**Exercise objective**: Search the data below for the string "mass" and copy all lines where it shows up.

**Exercise data**:
Content starts
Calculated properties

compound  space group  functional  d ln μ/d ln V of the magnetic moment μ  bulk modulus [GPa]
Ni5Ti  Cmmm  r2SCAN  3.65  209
Content ends
Content starts
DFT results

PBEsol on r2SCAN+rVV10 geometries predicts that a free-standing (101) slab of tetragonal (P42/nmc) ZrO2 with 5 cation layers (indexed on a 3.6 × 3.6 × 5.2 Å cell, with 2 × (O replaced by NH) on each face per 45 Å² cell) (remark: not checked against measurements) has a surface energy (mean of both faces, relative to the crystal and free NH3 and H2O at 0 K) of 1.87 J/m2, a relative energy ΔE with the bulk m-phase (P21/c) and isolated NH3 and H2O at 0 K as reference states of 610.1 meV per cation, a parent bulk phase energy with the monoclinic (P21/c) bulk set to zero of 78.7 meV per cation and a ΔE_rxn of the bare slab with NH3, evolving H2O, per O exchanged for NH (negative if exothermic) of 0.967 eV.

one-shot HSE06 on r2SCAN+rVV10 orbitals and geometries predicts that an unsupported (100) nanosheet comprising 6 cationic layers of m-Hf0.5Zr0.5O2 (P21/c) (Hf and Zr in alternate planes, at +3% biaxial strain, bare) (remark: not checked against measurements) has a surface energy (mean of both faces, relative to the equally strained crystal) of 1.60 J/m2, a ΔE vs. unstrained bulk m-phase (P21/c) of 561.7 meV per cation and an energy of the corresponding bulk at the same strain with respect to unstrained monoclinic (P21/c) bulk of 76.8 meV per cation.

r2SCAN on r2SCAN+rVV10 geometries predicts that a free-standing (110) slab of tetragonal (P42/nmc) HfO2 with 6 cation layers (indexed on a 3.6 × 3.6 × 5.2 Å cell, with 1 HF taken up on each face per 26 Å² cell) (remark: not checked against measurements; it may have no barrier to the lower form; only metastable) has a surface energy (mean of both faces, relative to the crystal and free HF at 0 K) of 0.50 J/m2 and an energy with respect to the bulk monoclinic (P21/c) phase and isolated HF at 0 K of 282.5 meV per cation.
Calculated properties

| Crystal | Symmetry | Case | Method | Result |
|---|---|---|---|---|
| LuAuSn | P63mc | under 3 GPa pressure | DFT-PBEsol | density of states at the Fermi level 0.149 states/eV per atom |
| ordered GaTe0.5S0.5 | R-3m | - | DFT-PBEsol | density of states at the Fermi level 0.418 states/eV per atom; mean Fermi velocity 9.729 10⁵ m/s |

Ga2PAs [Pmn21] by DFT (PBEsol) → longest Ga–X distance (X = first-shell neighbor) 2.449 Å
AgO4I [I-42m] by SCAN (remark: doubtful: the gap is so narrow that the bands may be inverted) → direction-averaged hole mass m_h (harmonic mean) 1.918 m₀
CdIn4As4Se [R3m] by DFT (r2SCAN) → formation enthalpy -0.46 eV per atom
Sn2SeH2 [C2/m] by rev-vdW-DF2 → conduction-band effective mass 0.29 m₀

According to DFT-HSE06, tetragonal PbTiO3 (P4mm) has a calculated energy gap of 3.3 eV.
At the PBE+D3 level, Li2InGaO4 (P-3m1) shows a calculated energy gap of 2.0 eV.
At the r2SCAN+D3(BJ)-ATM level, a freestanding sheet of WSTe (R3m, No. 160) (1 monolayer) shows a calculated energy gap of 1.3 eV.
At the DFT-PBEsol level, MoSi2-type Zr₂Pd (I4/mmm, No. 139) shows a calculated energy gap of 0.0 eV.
Content ends
**Exercise output**:
AgO4I [I-42m] by SCAN (remark: doubtful: the gap is so narrow that the bands may be inverted) → direction-averaged hole mass m_h (harmonic mean) 1.918 m₀
Sn2SeH2 [C2/m] by rev-vdW-DF2 → conduction-band effective mass 0.29 m₀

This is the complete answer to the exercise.